Work instructions:
Each line in the entries below that contains the word "magnesium" counts once. Report how many there are and nothing more.

Data extracts:

Neural-network predictions for known or invented materials (not first-principles results)

We ran ML-r2SCAN+rVV10 on C13H10BrNO (space group P-1, No. 2) and found that its shear modulus is 5.2 GPa.
We ran ML-r²SCAN on amorphous Sr0.74Sc0.26O1.13 (remark: a learned potential made the glass) and found that its static dielectric constant is 14.5.
When the GaP/amorphous Al0.5Zr0.5O1.5N0.17 interface is calculated with ML-r2SCAN with hybrid band edges (remark: a learned potential made the glass; this method failed a lab check), the electron barrier is 1.18 eV.
We ran ML-HSE on MoTaTe3I (space group Pmmn, No. 59) and found that its electronic permittivity is 12.7.
We ran ML-r²SCAN on Fe3Al on amorphous Al2O3 with 4.5 O/nm² between them (remark: a learned potential made the glass) and found that its unrelaxed work of separation is 2.47 J/m².
When a neutral Au vacancy in Sc8LaAu2 (space group C2/m) (Au-rich) is calculated with ML-r²SCAN, the formation energy is 3.28 eV.
We ran ML-r2SCAN+rVV10 on amorphous Nb0.28Sb0.18Te0.28S0.26 (remark: a learned potential made the glass) and found that its density is 5.42 g/cm³.
We ran ML-r2SCAN with hybrid band edges on the 4H-SiC/amorphous Nb0.7Ti0.3O2.35 interface (remark: a learned potential made the glass; this method failed a lab check) and found that its electron barrier is -0.22 eV.
When Sc3BaClO5 (space group R-3m, No. 166) is calculated with ML-r²SCAN, the electron effective mass is 1.14 electron masses.
We ran ML-r²SCAN on the (11-3) facet of AuTeO4 (space group P21/c, No. 14) and found that its work function is 6.56 eV.
We ran ML-HSEsol on Zn17Cd18MgSe36 (space group P-4m2, No. 115) and found that its predicted band gap is 1.83 eV.
When Ag(111) on Ca-ended orthorhombic perovskite-structured CaZrO3(010) is calculated with ML-r2SCAN+rVV10 (remark: this method failed a lab check), the work of separation is 0.78 J/m².
When ZnTlPO4 (space group P21, No. 4) is calculated with ML-r²SCAN, the electron effective mass is 0.91 electron masses.
When a P4132 Ta3Al2C(100) contact on F-43m BAs(110) is calculated with ML-r2SCAN+rVV10 with HSE06 band edges (remark: this method failed a lab check), the electron barrier is 1.34 eV.
When an As-site vacancy in ZnBa3As2O9 (space group P-3m1, No. 164) (in the growth that favours it most) is calculated with ML-r2SCAN with HSE06 band edges (remark: further charges may be stable), the formation energy with Fermi level in mid gap is 4.11 eV.
We ran ML-HSE06 with spin–orbit coupling on an InAs/CdS heterostructure on a (001) InP substrate (remark: this method failed a lab check) and found that its electron barrier from the first layer into the second is 0.28 eV.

- monoclinic Si4O7Te in Cm: ML-r2SCAN+rVV10 enthalpy of formation -2.67 eV per atom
Within ML-DFT-r2SCAN, the SrLiS<sub>8</sub>N<sub>9</sub> (100) surface (P2<sub>1</sub>/c, No. 14) is found to have a VBM depth below vacuum of 6.19 eV.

Machine-learning estimates for known or invented materials

When rhombohedral BiCr(BO₃)₂ (space group R3̄) is calculated with ML-r2SCAN+U, the vibrational free energy at 1000 K is -141 meV/atom.
We ran ML-HSE06 hybrid DFT on monoclinic Bi₂CdB₄O₁₀ (space group P2₁/c) and found that its birefringence magnitude is 0.062.
We ran ML-r2SCAN+rVV10 on Pnma SrRuO3(100) on P-6m2 LiPd(10-10) and found that its contact potential across the interface is 0.48 eV.
We ran ML-r2SCAN meta-GGA on triclinic BaCa₃Mg₄IrO₁₀ (space group P1) (at 300 K) and found that its c-axis lattice thermal conductivity is 2.96 W/(m·K).
When trigonal DyHoAl₂Ag₂ (space group P3m1) is calculated with ML-r2SCAN meta-GGA, the universal anisotropy index A^U is 0.270.
We ran ML-r2SCAN+U+rVV10 on Mg3CoBr8 (space group R3c) and found that its electron effective mass along the c axis is 29 m_e.
We ran ML-r2SCAN+U on orthorhombic NiFe₁₀O₁₆ (space group C222₁) and found that its Young modulus is 199 GPa.
When triclinic LaNiSe₂(Se₂) (space group P1̄) is calculated with ML-r2SCAN+U, the vibrational free energy at 298 K is -42 meV/atom.
When triclinic C₂₄F₂₆N₄Cr₂O₁₆ (space group P1̄) is calculated with ML-r2SCAN+rVV10, the longitudinal wave velocity is 3.33 km s⁻¹.
When CaSeO3 (space group Pnma) is calculated with ML-HSE06+D3, the magnetization M is 0.000 Bohr magnetons per atom.
When orthorhombic Mg₃Mn₄InCu₈Rh₂ (space group Cmm2) is calculated with ML-r2SCAN meta-GGA, the reflectivity at 450 nm is 53.3 %.
We ran ML-r2SCAN+rVV10 with HSE06 band edges on a substitutional cadmium impurity at the gallium site (Cd_Ga) in tetragonal Ga₂GeTe (space group I4̄2d) (remark: further charges may be stable) and found that its (0/-1) defect level below the bottom of the conduction band is 1.09 eV.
compound  space group  case  functional  remark  result
Cs1 Mo2 O8 Tl1  P-3m1, No. 164  -  ML-r2SCAN  -  ab-plane hole mass 4.5 m_0
CsWN5  P21/c  -  ML-r2SCAN  -  vibrational free energy at 1000 K -229 meV atom⁻¹
As8 Ca1 Ge3 Sr6  Amm2, No. 38  -  ML-r2SCAN  -  predicted smallest valence-to-conduction band separation at the same k-point 0.89 eV
Rb3KPa2Se6  C2/m  -  ML-r²SCAN+rVV10 shifted to the HSE06 gap  -  Δn (long-wavelength limit) 0.101
ZnSc2O4  Cmcm  -  ML-r²SCAN shifted to the HSE06 gap  -  ideal solar conversion efficiency of a 0.5 micron thick PV cell without phonon-assisted absorption 0.1 %
As2 Co1 Cr1  Pmn2_1, No. 31  -  ML-r²SCAN+rVV10  -  absorptance averaged over the solar spectrum in the opaque limit 48.8 %
BOF (boron oxyfluoride)  R3m, No. 160  -  ML-r²SCAN+rVV10 and r²SCAN  -  highest longitudinal piezoelectric coefficient g 201 mV m/N
Ag1 Al3 Ca1 Ga15 Zn4  P6_3/mmc, No. 194  -  ML-r2SCAN  -  square root of the mean-square Fermi velocity 8.1 ×10⁵ m/s
Mo1 Na3 Si1  P1, No. 1  -  ML-r2SCAN  -  saturation magnetisation μ_0M_s 0.008 T
Ca1 Rb1 Ta1 Te4  P2_1/m, No. 11  -  ML-r²SCAN+rVV10 shifted to the HSE06 gap  -  direct absorption onset at α = 1 μm⁻¹ 1.92 eV
Ho1 Mg1 Se4 Ti1  Imma, No. 74  -  ML-r2SCAN  -  electron DOS mass m_de 1.12 m_0
amorphous silicon zirconium oxynitride (Zr/(Si+Zr) = 0.1, N/(N+O) = 0.31)  -  -  ML-r²SCAN+rVV10  a learned potential made the glass  average cation coordination number 4.13
Br1 Cs4 H1 I2  P2/m, No. 10  -  ML-r²SCAN+rVV10  -  formation energy per atom including spin-orbit coupling -1.41 eV per atom
Mn8 O18 Sr3 Ti2  P2_1/c, No. 14  T = 300 K  ML-r²SCAN+U  -  heat-capacity-weighted mean anharmonic linewidth relative to frequency (%) 3.04
Gd2 In2 O19 Re2 Te2  P-1, No. 2  -  ML-r2SCAN  -  normal-incidence reflectivity from ε_∞ 0.106
N1 Ta4  I4/mmm, No. 139  -  ML-r2SCAN  -  Debye characteristic temperature 328 K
Output of a DFT surrogate for known or invented materials (not simulated directly).

Q: What does ML-r2SCAN with hybrid band edges give for amorphous Hf0.8B0.2O1.9 on 4H-SiC (remark: a learned potential made the glass; this method failed a lab check)?
A: The ΔEc (insulator relative to the semiconductor) is 1.12 eV.

Task: estimate the ML-r2SCAN with hybrid band edges result for a film of a-Sr0.6Sc0.4O1.2 on GaN (remark: a learned potential made the glass; this method failed a lab check).
Answer: ΔEc (insulator relative to the semiconductor) 1.55 eV

Q: What does ML-r2SCAN with hybrid band edges give for a film of a-Hf0.6N0.4O2.3 on 4H-SiC (remark: a learned potential made the glass; this method failed a lab check)?
A: The ΔEc (insulator relative to the semiconductor) is 0.78 eV.

Q: What does ML-r2SCAN with hybrid band edges give for amorphous La0.7Ti0.3O1.41N0.16 on monolayer WS2 (remark: a learned potential made the glass; this method failed a lab check)?
A: The ΔEc (insulator relative to the semiconductor) is 2.91 eV.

Within ML-r2SCAN, Lu$_3$Ru$_4$ (space group R$\bar{3}$, No. 148) is found to have a reflectance at 633 nm of 62.6 %.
Approximate values from a learned model (not first-principles results).

ML-HSE06 predicts that an As substitutional on Si (AsSi) in pectolite (NaCa$_{2}$Si$_{3}$O$_{8}$(OH)) (remark: further charges may be stable) has a transition level above valence band (0/-1) of 3.93 eV.

ML-r2SCAN+rVV10 with HSE06 band edges predicts that a Co substitutional on Sc (CoSc) in ScSbTe$_{3}$ (Pnma) (remark: further charges may be stable) has a transition level above valence band (0/-1) of 0.39 eV.

ML-HSE06 predicts that interstitial O in C5H8N6O (R3) (remark: further charges may be stable) has a transition level above valence band (0/-1) of 3.28 eV.

ML-r2SCAN with HSE06 band edges predicts that an Al substitutional on C (AlC) in SiC (R$\bar{3}$) (remark: further charges may be stable) has a transition level above valence band (0/-1) of 2.02 eV.

ML-r2SCAN with HSE06 band edges gives an Y substitutional on Ba (YBa) in BaSc$_{2}$Si$_{3}$O$_{10}$ (P2$_{1}$/m) (remark: further charges may be stable) a transition level above valence band (0/-1) of 6.13 eV.

ML-HSE06 predicts that antisite Se on the In sublattice (SeIn) in In$_{2}$Se$_{2}$S (I4$_{1}$md) (remark: further charges may be stable) has a transition level above valence band (0/-1) of 1.04 eV.

ML-HSE06 predicts that a Pd substitutional on P (PdP) in Rb$_{4}$SbP$_{3}$ (Amm2) (remark: further charges may be stable) has a transition level above valence band (0/-1) of 1.06 eV.

ML-HSE06 predicts that Sn vacancy in CsSn3As3 (Pnma) (remark: further charges may be stable) has a transition level above valence band (0/-1) of 0.38 eV.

Learned estimates of DFT results for materials that may not exist

With ML-r²SCAN, we obtain for Mg3Sn3Sb2Br12 [P3m1] an electronic permittivity by r2SCAN of 4.8.
With ML-r²SCAN, we obtain for Ag₃ScRbFrPo₄ [P-1] an electronic permittivity by r2SCAN of 7.5.
Calculations on K₂Na₂Se₃ (potassium sodium selenide) [C2/m] with ML-r²SCAN yield an electronic permittivity by r2SCAN of 3.9.
With ML-r2SCANh, we obtain for CsAgTe (cesium silver telluride) [P-6m2] an electronic permittivity of 5.7.
Calculations on La2Ag3BiS6 [C2/m] with ML-HSE yield an electronic permittivity of 8.0.
Calculations on InLuLiNaSe₄ [Pmc2₁] with ML-HSE yield an electronic permittivity of 5.5.
With ML-r²SCAN, we obtain for GaMnAsSe [Pmn2₁] an electronic permittivity of 9.
With ML-HSE06, on the structure from r2SCAN+rVV10, we obtain for Zn₁₀Ba₆Te₁₁S₈ [Pc] an electronic permittivity in HSE06 of 6.6.
Calculations on MnInO₃ (indium manganite) [P6₃cm] with ML-HSE yield an electronic permittivity of 4.9.
With ML-HSE, we obtain for Pb₂MgO₅ (lead magnesium oxide) [Cmcm] an electronic permittivity of 4.4.
Calculations on Al₃MgSiN₅ [P2₁] with ML-r²SCAN yield an electronic permittivity by r2SCAN of 4.2.
Calculations on Cs2KRuO4 [I-4] with ML-r²SCAN yield an electronic permittivity of 3.6.
With ML-r2SCANh, we obtain for CaMgAu₄S₄ (calcium magnesium gold sulfide) [P1] an electronic permittivity of 6.0.
With ML-r²SCAN, we obtain for Ca₂Al₆O₁₁ (calcium aluminum oxide) [I-4m2] an electronic permittivity by r2SCAN of 2.9.
With ML-r²SCAN, we obtain for GaOCl [P41212] an electronic permittivity of 3.0.
With ML-HSE, we obtain for VTlBaTe₄O₁₂ [I-4] an electronic permittivity of 3.9.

Reply to the task:
2